Task:
Would you please return the lines of the entries below starting at the line that has "When interstitial H" and ending at the line that has "When wurtzite GaN", both included, exactly as they are?

Given information:
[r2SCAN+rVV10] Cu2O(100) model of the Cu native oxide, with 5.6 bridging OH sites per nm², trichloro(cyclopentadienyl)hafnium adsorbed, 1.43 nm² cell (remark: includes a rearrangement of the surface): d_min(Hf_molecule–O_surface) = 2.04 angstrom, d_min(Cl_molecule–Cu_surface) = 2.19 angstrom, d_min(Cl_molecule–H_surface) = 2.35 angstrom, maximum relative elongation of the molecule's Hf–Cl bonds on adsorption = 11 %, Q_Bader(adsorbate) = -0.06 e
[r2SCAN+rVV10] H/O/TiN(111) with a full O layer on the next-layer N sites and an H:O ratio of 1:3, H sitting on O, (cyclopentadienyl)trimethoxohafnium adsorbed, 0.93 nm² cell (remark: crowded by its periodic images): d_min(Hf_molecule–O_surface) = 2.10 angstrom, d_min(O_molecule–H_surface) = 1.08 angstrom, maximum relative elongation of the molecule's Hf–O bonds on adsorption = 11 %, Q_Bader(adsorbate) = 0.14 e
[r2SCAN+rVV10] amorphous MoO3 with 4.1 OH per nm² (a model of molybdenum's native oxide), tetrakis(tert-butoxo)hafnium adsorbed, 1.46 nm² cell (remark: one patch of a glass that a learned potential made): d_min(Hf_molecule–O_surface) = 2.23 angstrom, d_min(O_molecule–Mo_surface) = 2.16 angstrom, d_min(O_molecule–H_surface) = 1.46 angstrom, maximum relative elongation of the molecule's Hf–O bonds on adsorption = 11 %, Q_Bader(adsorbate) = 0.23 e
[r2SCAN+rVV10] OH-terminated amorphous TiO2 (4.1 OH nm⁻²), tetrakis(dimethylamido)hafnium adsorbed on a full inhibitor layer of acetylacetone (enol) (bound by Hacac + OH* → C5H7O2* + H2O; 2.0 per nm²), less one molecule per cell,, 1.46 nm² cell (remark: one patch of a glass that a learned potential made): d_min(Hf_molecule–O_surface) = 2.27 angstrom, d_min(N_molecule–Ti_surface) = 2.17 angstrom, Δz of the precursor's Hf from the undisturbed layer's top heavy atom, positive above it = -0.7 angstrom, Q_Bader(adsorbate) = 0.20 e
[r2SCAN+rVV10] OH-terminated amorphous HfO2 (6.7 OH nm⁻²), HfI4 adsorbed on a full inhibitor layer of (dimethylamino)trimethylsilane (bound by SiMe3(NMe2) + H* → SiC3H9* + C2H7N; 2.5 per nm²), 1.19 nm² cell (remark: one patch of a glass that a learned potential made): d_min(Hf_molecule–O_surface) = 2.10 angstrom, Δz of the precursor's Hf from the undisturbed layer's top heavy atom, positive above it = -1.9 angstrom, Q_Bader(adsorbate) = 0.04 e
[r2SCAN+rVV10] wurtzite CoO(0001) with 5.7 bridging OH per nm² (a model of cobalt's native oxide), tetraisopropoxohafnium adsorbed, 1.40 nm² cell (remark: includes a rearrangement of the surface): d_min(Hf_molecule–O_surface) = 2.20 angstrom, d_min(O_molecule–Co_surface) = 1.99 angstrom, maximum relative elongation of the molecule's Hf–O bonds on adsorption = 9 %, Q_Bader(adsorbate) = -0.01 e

...

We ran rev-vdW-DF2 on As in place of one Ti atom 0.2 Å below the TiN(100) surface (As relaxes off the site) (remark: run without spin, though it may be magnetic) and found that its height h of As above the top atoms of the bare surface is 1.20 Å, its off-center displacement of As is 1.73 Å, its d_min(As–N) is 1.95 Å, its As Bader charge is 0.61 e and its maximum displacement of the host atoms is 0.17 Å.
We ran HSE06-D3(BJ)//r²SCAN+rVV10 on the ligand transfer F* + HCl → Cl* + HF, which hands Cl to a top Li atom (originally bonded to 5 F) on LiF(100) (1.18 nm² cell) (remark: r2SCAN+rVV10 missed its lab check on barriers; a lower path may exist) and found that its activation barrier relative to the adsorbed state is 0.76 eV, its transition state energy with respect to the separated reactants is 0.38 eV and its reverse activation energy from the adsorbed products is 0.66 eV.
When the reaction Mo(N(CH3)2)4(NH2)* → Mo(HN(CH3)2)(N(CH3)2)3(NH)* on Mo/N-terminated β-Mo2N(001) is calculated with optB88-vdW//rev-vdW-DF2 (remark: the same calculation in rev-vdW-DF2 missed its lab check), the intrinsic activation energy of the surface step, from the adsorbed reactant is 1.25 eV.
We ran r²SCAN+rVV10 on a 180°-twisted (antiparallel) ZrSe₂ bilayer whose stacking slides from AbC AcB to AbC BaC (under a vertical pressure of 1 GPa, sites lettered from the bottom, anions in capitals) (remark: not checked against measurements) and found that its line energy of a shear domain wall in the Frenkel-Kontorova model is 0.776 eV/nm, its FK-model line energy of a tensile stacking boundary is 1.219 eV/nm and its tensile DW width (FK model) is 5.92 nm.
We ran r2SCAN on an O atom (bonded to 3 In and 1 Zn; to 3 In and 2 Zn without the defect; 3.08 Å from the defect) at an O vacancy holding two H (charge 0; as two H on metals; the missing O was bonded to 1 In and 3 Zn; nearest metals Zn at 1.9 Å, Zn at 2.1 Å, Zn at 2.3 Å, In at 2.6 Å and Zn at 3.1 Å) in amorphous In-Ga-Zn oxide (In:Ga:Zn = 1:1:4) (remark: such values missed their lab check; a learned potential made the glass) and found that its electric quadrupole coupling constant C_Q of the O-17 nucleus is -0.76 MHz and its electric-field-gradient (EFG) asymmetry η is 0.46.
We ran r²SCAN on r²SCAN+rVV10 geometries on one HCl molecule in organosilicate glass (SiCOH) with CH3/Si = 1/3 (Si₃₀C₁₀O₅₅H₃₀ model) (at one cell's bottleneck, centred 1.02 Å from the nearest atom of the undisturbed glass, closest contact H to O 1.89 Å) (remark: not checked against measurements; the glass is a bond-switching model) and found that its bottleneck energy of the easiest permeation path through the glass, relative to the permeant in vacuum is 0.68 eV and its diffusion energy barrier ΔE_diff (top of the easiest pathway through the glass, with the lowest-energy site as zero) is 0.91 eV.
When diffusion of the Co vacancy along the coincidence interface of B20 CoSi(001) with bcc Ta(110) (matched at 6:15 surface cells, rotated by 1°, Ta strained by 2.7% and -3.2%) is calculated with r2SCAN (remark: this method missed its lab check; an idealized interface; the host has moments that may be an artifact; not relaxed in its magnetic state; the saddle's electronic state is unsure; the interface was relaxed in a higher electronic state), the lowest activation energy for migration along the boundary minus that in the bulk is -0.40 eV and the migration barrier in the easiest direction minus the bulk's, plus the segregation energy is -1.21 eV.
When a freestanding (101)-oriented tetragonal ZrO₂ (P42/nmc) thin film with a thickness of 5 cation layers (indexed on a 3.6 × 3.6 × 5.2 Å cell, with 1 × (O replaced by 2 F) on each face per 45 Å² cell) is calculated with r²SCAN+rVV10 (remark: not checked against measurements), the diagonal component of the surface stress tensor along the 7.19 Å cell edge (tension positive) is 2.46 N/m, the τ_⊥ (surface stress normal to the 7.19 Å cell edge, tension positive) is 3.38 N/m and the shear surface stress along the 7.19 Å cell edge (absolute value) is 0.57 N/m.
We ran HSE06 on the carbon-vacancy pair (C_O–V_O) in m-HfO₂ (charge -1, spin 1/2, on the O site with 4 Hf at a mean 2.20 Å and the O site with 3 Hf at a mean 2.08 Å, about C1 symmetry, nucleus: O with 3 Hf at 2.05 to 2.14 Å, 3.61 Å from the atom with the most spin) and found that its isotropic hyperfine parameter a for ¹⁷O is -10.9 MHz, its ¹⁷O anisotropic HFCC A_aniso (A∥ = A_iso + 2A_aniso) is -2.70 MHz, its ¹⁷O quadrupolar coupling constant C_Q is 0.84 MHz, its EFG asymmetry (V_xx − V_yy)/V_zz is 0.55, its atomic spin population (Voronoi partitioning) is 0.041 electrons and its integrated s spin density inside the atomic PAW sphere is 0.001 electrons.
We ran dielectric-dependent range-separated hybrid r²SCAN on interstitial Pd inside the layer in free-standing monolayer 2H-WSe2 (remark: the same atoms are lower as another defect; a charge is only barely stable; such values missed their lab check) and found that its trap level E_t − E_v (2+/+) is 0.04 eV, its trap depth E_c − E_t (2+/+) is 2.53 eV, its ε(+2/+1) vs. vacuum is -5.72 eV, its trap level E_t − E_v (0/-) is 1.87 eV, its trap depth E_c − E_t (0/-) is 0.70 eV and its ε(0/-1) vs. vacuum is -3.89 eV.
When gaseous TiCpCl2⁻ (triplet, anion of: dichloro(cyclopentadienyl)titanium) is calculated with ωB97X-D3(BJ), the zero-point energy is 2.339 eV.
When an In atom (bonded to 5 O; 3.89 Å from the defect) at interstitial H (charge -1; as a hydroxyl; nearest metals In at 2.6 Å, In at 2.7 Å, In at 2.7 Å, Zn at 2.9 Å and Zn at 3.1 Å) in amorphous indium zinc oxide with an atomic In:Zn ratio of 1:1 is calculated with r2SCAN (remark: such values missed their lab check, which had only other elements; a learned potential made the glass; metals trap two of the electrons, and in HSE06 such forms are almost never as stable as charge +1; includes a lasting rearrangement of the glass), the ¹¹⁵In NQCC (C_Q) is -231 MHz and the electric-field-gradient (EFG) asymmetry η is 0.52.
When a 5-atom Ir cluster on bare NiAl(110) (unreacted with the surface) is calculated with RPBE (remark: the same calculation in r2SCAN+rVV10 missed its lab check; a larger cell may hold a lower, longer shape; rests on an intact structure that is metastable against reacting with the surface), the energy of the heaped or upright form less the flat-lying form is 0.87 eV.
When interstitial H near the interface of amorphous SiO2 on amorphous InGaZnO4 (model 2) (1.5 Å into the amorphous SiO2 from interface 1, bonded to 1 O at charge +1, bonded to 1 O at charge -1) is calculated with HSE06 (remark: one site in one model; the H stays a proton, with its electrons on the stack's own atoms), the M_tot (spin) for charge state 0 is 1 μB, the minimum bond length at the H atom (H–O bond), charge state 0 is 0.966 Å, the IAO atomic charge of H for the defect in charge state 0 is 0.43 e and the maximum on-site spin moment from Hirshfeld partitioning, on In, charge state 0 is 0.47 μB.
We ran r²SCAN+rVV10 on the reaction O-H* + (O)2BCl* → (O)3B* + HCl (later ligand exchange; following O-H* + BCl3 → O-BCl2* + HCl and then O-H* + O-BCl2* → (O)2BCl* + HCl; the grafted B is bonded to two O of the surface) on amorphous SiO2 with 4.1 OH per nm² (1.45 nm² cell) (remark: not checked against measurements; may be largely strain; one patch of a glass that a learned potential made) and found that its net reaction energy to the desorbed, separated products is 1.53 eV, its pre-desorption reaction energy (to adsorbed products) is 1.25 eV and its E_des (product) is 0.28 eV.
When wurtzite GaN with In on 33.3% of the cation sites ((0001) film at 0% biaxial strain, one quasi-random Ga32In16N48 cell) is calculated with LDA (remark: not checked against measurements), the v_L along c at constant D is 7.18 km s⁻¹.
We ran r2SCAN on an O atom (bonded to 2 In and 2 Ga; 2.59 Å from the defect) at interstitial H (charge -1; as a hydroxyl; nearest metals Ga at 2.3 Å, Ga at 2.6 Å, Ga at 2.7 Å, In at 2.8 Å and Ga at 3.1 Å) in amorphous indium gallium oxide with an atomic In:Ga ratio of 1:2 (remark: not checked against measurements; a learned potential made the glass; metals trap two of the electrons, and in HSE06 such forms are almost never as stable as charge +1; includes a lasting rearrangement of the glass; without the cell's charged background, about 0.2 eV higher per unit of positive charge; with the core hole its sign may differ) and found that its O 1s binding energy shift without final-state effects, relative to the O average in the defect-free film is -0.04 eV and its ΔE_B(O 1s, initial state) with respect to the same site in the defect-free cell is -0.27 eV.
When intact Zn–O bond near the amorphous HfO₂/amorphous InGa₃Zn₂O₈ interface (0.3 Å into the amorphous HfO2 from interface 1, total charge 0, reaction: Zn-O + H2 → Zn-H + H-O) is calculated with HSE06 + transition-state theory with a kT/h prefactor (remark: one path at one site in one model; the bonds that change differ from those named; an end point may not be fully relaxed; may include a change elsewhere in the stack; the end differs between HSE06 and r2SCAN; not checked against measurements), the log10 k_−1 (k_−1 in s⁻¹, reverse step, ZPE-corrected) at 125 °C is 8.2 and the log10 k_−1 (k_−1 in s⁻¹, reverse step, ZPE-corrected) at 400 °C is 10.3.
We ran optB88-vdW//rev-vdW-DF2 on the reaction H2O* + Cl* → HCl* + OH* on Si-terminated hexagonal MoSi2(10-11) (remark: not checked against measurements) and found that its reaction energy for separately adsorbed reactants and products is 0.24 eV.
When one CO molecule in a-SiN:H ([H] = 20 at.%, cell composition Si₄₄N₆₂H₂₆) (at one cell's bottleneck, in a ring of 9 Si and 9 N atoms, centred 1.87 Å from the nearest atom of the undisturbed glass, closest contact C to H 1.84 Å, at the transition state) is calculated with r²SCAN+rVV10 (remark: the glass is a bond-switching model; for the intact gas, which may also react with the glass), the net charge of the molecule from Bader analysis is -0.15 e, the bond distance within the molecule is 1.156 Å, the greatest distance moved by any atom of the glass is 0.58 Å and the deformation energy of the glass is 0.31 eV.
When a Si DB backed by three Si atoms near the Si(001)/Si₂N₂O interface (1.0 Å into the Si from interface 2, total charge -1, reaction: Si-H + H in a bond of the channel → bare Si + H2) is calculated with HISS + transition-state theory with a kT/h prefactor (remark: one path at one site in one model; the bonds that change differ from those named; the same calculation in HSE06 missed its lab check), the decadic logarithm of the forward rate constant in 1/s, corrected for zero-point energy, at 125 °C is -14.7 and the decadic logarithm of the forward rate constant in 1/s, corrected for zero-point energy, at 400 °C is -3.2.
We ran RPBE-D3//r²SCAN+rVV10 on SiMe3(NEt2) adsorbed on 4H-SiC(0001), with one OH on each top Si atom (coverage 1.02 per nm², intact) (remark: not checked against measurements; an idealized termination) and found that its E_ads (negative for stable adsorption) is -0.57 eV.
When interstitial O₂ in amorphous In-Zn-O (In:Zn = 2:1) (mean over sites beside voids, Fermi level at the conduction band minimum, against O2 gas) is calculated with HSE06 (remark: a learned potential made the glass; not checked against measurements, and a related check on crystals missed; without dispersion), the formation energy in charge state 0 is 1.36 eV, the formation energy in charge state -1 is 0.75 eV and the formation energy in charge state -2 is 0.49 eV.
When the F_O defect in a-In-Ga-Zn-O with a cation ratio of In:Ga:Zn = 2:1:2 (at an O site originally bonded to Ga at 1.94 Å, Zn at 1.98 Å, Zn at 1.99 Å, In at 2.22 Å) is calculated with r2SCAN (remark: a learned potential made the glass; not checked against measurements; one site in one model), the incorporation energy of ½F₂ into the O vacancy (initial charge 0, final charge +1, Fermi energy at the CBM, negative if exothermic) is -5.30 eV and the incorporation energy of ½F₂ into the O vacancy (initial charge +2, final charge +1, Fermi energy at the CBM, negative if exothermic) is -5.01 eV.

==

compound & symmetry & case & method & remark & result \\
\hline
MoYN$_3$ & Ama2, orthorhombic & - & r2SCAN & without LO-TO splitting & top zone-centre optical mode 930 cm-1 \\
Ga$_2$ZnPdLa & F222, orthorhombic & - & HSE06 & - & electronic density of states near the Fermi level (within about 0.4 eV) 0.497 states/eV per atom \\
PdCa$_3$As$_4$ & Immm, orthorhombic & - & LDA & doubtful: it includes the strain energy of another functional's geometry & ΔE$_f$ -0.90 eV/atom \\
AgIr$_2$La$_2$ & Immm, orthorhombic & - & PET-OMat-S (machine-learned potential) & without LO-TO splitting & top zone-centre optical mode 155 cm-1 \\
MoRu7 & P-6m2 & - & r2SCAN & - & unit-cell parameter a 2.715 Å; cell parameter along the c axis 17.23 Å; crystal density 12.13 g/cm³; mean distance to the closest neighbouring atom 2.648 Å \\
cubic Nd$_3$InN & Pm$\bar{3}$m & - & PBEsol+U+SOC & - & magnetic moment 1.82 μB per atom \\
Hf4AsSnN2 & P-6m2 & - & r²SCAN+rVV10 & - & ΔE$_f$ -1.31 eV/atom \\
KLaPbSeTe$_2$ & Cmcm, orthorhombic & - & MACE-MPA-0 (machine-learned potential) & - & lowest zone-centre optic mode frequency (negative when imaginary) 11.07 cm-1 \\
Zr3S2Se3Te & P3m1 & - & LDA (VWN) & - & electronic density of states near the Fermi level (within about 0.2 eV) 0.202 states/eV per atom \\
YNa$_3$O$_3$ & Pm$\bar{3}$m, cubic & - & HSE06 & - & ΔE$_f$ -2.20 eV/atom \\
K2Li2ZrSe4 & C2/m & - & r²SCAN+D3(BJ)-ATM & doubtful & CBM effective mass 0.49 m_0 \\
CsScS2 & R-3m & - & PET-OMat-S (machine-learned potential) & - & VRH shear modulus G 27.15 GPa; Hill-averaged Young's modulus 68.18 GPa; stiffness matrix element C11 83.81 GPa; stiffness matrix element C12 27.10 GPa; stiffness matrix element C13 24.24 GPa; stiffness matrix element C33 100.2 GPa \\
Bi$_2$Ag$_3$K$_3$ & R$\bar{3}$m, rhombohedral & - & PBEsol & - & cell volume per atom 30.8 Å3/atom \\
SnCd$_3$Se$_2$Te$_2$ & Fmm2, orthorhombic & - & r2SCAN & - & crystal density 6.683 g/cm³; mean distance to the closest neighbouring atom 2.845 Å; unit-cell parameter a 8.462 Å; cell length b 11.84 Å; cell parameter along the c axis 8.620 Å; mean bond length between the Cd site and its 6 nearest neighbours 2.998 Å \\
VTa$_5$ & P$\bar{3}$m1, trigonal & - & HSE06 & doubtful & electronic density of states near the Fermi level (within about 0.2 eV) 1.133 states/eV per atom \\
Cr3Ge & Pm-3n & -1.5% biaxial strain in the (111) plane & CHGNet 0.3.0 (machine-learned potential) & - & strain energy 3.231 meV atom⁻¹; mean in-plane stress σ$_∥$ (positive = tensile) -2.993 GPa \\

Result of the exercise:
When interstitial H near the interface of amorphous SiO2 on amorphous InGaZnO4 (model 2) (1.5 Å into the amorphous SiO2 from interface 1, bonded to 1 O at charge +1, bonded to 1 O at charge -1) is calculated with HSE06 (remark: one site in one model; the H stays a proton, with its electrons on the stack's own atoms), the M_tot (spin) for charge state 0 is 1 μB, the minimum bond length at the H atom (H–O bond), charge state 0 is 0.966 Å, the IAO atomic charge of H for the defect in charge state 0 is 0.43 e and the maximum on-site spin moment from Hirshfeld partitioning, on In, charge state 0 is 0.47 μB.
We ran r²SCAN+rVV10 on the reaction O-H* + (O)2BCl* → (O)3B* + HCl (later ligand exchange; following O-H* + BCl3 → O-BCl2* + HCl and then O-H* + O-BCl2* → (O)2BCl* + HCl; the grafted B is bonded to two O of the surface) on amorphous SiO2 with 4.1 OH per nm² (1.45 nm² cell) (remark: not checked against measurements; may be largely strain; one patch of a glass that a learned potential made) and found that its net reaction energy to the desorbed, separated products is 1.53 eV, its pre-desorption reaction energy (to adsorbed products) is 1.25 eV and its E_des (product) is 0.28 eV.
When wurtzite GaN with In on 33.3% of the cation sites ((0001) film at 0% biaxial strain, one quasi-random Ga32In16N48 cell) is calculated with LDA (remark: not checked against measurements), the v_L along c at constant D is 7.18 km s⁻¹.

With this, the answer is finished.